§ Instructions to follow: Of all the lines below, return only those starting with the line holding "O 2.025 4.143 13.373" and going on through the line holding "Nd 7.558 7.609 15.529", exactly as written.

§ Source data:
[Start of section]

Relaxed structures: amorphous SiO2/HfO2 with an oxide layer of 75% Yb and 25% Nd

Each slab has the added oxide between SiO2 below and HfO2 above. Learned potentials melted, quenched and relaxed it. DFT then relaxed only its middle, for up to 12 steps.

A slab (Hf24Nd2O108Si24Yb6), relaxed in r2SCAN:
164
Lattice="10.5 0 0 0 10.5 0 0 0 29" pbc="T T F"
O 7.371 4.934 5.248
O 4.651 5.591 5.22
O 6.246 7.569 5.434
O 1.428 1.684 5.495
O 9.384 2.866 5.49
O 2.756 3.813 5.456
Si 6.162 5.963 5.737
O 9.777 0.232 5.759
O 4.251 1.66 5.922
Si 3.29 5.213 6.039
Si 10.389 1.69 6.063
Si 2.782 2.344 6.144
O 6.855 2.518 6.1
Si 8.045 3.649 6.076
O 2.093 6.323 6.051
O 6.211 10.37 6.061
O 8.3 8.687 6.208
O 0.492 8.458 6.398
Si 6.706 8.83 6.38
Si 5.757 1.38 6.535
Si 9.676 9.382 6.643
Si 1.117 7.121 7.089
O 6.214 5.723 7.342
O 8.59 4.231 7.516
O 3.717 4.89 7.569
O 10.267 6.33 7.575
O 10.495 1.789 7.695
O 2.528 2.356 7.763
O 6.161 8.542 7.877
O 5.701 1.542 8.148
O 9.468 9.701 8.214
Si 9.78 4.975 8.341
O 0.676 4.146 8.38
Si 5.046 5.304 8.374
O 2.06 7.514 8.361
Si 1.121 2.605 8.537
O 1.242 9.923 9.136
Si 10.314 0.136 9.245
O 5.216 3.87 9.181
O 5.005 6.635 9.33
Si 5.884 8.037 9.388
Si 5.123 2.232 9.529
Si 1.66 8.426 9.646
O 3.918 1.098 9.948
O 0.879 1.872 9.919
O 9.495 5.395 9.872
O 5.14 9.31 10.013
O 0.399 7.636 10.27
O 7.191 7.792 10.322
O 9.588 0.514 10.613
O 2.849 8.819 10.656
Si 3.959 10.134 10.727
O 6.116 2.097 10.795
Si 0.124 6.117 10.808
O 1.523 5.364 10.912
O 3.158 3.386 11.224
Si 0.054 1.676 11.447
O 9.768 2.956 11.901
Si 2.63 4.71 11.942
Si 7.434 8.067 11.929
O 8.97 8.537 12.233
Si 6.318 2.625 12.325
O 3.653 5.956 12.348
O 10.045 6.227 12.319
O 6.395 9.284 12.32
O 3.873 10.382 12.312
O 1.162 1.105 12.404
O 7.159 3.999 12.418
O 7.124 6.804 12.849
Yb 3.071 1.944 12.876
O 1.105 8.326 12.914
O 7.018 1.337 13.073
O 4.985 3.062 13.125
Si 10.138 7.752 13.059
Yb 3.139 7.944 13.135
O 2.025 4.143 13.373
Yb 5.607 5.344 13.437
Si 6.545 10.332 13.534
Nd 9.059 4.313 13.603
O 4.979 7.433 14.44
O 7.777 9.8 14.445
O 5.36 0.147 14.639
O 9.755 7.34 14.589
O 7.178 5.231 14.977
O 2.37 6.953 14.971
O 3.072 2.087 15.152
O 8.661 2.784 15.278
Yb 2.495 4.154 15.426
O 4.489 4.926 15.42
Nd 7.558 7.609 15.529
Yb 7.532 0.977 15.82
O 0.307 4.561 15.895
Hf 4.054 7.038 16.094
Hf 4.234 0.843 16.172
O 5.812 2.317 16.277
Yb 0.556 6.729 16.25
O 3.774 9.163 16.385
Hf 6.214 4.311 16.516
O 6.997 9.468 16.887
Hf 9.593 3.311 16.971
O 5.789 6.387 17.091
O 8.915 1.313 17.321
O 2.413 5.685 17.256
O 9.202 7.049 17.278
O 2.413 0.672 17.482
O 8.213 4.564 17.562
O 5.118 0.617 18.124
O 1.501 7.925 18.224
Hf 2.909 9.344 18.241
O 5.367 4.151 18.345
O 0.181 2.671 18.617
Hf 6.218 9.282 18.599
O 4.453 8.044 18.693
Hf 8.658 6.183 19
O 7.114 7.57 19.099
Hf 5.467 6.124 19.164
Hf 1.9 6.19 19.159
Hf 8.881 1.23 19.298
Hf 1.81 1.555 19.268
Hf 5.354 2.317 19.322
O 7.322 2.463 19.396
O 3.376 2.695 19.425
O 0.069 5.539 19.557
O 7.393 10.357 19.733
O 0.158 0.247 19.76
O 7.121 5.221 19.835
O 3.631 5.528 19.799
O 3.23 10.421 19.828
O 1.866 1.318 21.378
O 5.36 1.316 21.372
O 8.869 1.319 21.37
O 1.866 6.566 21.375
O 5.364 6.567 21.375
O 8.867 6.57 21.372
O 1.864 4.045 21.568
O 5.361 4.046 21.564
O 8.863 4.048 21.565
O 1.867 9.293 21.566
O 5.362 9.296 21.57
O 8.866 9.299 21.566
Hf 0.113 5.164 21.858
Hf 3.613 5.165 21.859
Hf 7.113 5.165 21.858
Hf 0.117 10.415 21.859
Hf 3.614 10.414 21.863
Hf 7.114 10.413 21.857
Hf 1.864 2.58 22.96
Hf 5.362 2.579 22.953
Hf 8.864 2.578 22.953
Hf 1.864 7.829 22.957
Hf 5.364 7.828 22.958
Hf 8.865 7.831 22.954
O 0.114 1.29 23.33
O 3.615 1.291 23.332
O 7.115 1.289 23.323
O 0.115 6.541 23.326
O 3.614 6.54 23.33
O 7.115 6.54 23.326
O 0.111 3.731 23.383
O 3.614 3.732 23.386
O 7.111 3.729 23.379
O 0.115 8.983 23.384
O 3.613 8.981 23.39
O 7.114 8.981 23.383

A slab (Hf24Nd2O108Si24Yb6), relaxed in r2SCAN:
164
Lattice="10.5 0 0 0 10.5 0 0 0 29" pbc="T T F"
O 0.847 8.879 5.021
O 0.932 1.259 5.236
O 0.265 6.257 5.348
O 2.784 7.264 5.363
Si 1.23 7.497 5.791
O 1.045 3.868 5.941
Si 0.783 10.255 5.872
O 8.918 4.305 6.01
O 5.348 8.243 5.973
O 4.71 5.647 6.101
Si 4.135 7.156 6.22
Si 10.377 4.962 6.254
Si 1.398 2.364 6.365
O 9.794 10.191 6.468
O 8.168 1.87 6.591
O 2.973 2.084 6.667
O 4.761 0.127 6.757
O 6.418 3.913 6.788
O 2.071 10.156 6.89
Si 7.937 3.423 6.965
Si 5.804 9.42 7.041
O 7.31 9.97 6.973
Si 8.584 0.428 7.215
Si 3.33 0.616 7.296
Si 5.347 4.935 7.416
O 1.03 7.616 7.42
O 0.608 2.029 7.746
O 10.328 5.417 7.817
O 3.703 7.353 7.779
O 4.253 4.157 8.325
O 5.888 6.121 8.438
O 8.192 3.64 8.538
O 5.713 8.797 8.545
Si 0.256 6.779 8.585
O 9.165 0.664 8.737
Si 4.938 7.411 8.835
O 3.46 0.611 8.904
Si 10.339 1.747 9.2
O 9.935 7.82 9.474
O 1.393 6.17 9.651
Si 4.662 3.62 9.768
O 6.19 3.611 9.919
O 1.109 1.279 10.094
Si 7.906 3.27 10.106
Si 2.414 0.296 10.219
O 9.623 2.805 10.235
O 1.672 9.299 10.184
O 4.519 7.459 10.356
Si 0.34 8.514 10.684
O 3.54 3.381 10.769
O 7.455 1.878 10.901
O 8.125 4.644 11.091
Si 1.538 5.948 11.267
O 9.69 9.477 11.313
O 3.048 0.632 11.65
O 7.858 7.379 11.734
O 0.965 4.534 11.784
Si 4.473 6.837 11.844
O 0.716 7.323 11.773
O 5.745 5.768 11.94
O 3.061 6.03 11.871
Si 7.375 5.8 12.018
Si 8.429 8.861 12.171
O 7.282 10.02 12.231
Si 7.154 1.245 12.358
Yb 2.318 2.682 12.359
Yb 9.704 3.65 12.754
O 5.669 1.342 12.922
O 4.6 7.94 12.973
O 0.473 2.046 13.148
O 8.345 1.809 13.319
O 8 5.36 13.436
Yb 5.023 9.928 13.546
O 9.152 8.741 13.618
Yb 9.848 0.407 14.135
O 3.026 3.372 14.25
O 0.04 4.986 14.348
Yb 9.068 6.813 14.557
O 3.473 9.841 15.09
O 2.389 6.343 15.213
O 6.22 9.77 15.235
Yb 4.093 4.885 15.394
O 0.909 0.482 15.471
Si 0.99 5.518 15.533
Nd 2.883 1.643 15.787
O 7.672 7.566 15.798
O 8.755 10.124 15.938
Hf 3.237 8.155 16.043
O 0.049 6.74 16.121
O 4.823 6.935 16.066
Si 7.45 9.147 16.056
O 4.912 3.233 16.244
O 1.322 4.464 16.733
O 1.768 8.35 17.47
Nd 0.102 10.46 17.513
O 6.887 9.037 17.666
O 1.553 1.882 17.759
O 9.373 1.955 17.845
O 6.623 5.091 17.847
O 4.057 5.204 17.814
O 4.252 8.725 17.849
O 4.086 1.399 17.917
O 6.633 1.61 17.964
O 9.577 5.16 18.047
Hf 5.504 6.773 18.017
O 9.49 8.498 18.011
Hf 5.527 3.329 18.116
Hf 0.192 3.398 18.2
Hf 0.12 6.947 18.168
Hf 5.539 10.458 18.354
Hf 2.756 1.597 19.402
Hf 8.128 1.68 19.436
Hf 8.073 5.174 19.426
O 1.74 6.74 19.403
O 7.01 7.014 19.403
Hf 2.849 8.645 19.376
O 1.769 10.309 19.387
Hf 2.978 5.129 19.497
Hf 8.156 8.746 19.474
O 7.031 3.431 19.646
O 1.711 3.573 19.55
O 4.258 3.369 19.8
O 4.305 6.886 19.801
O 6.903 10.393 19.799
O 9.529 3.397 19.93
O 9.488 6.894 19.939
O 4.225 10.327 19.92
O 9.415 10.457 19.85
O 3.102 1.656 21.53
O 8.35 1.654 21.527
O 3.097 5.148 21.533
O 8.347 5.148 21.534
O 3.101 8.647 21.534
O 8.349 8.645 21.532
O 5.626 1.649 21.722
O 0.375 1.651 21.727
O 0.373 5.15 21.736
O 5.624 5.148 21.73
O 0.375 8.647 21.73
O 5.625 8.648 21.727
Hf 4.509 3.398 22.015
Hf 9.76 3.399 22.02
Hf 4.51 6.897 22.017
Hf 9.76 6.899 22.023
Hf 4.513 10.399 22.016
Hf 9.763 10.399 22.014
Hf 1.847 1.65 23.114
Hf 7.097 1.65 23.111
Hf 1.846 5.148 23.119
Hf 7.095 5.147 23.117
Hf 1.846 8.647 23.118
Hf 7.095 8.647 23.115
O 0.697 3.397 23.546
O 3.138 3.398 23.489
O 5.948 3.397 23.54
O 8.389 3.398 23.491
O 3.137 6.898 23.488
O 5.947 6.899 23.543
O 8.387 6.899 23.493
O 0.7 10.4 23.541
O 3.14 10.401 23.486
O 5.95 10.401 23.54
O 8.389 10.401 23.481
O 0.697 6.901 23.55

[End of section]

§ Answer for this exercise:
O 2.025 4.143 13.373
Yb 5.607 5.344 13.437
Si 6.545 10.332 13.534
Nd 9.059 4.313 13.603
O 4.979 7.433 14.44
O 7.777 9.8 14.445
O 5.36 0.147 14.639
O 9.755 7.34 14.589
O 7.178 5.231 14.977
O 2.37 6.953 14.971
O 3.072 2.087 15.152
O 8.661 2.784 15.278
Yb 2.495 4.154 15.426
O 4.489 4.926 15.42
Nd 7.558 7.609 15.529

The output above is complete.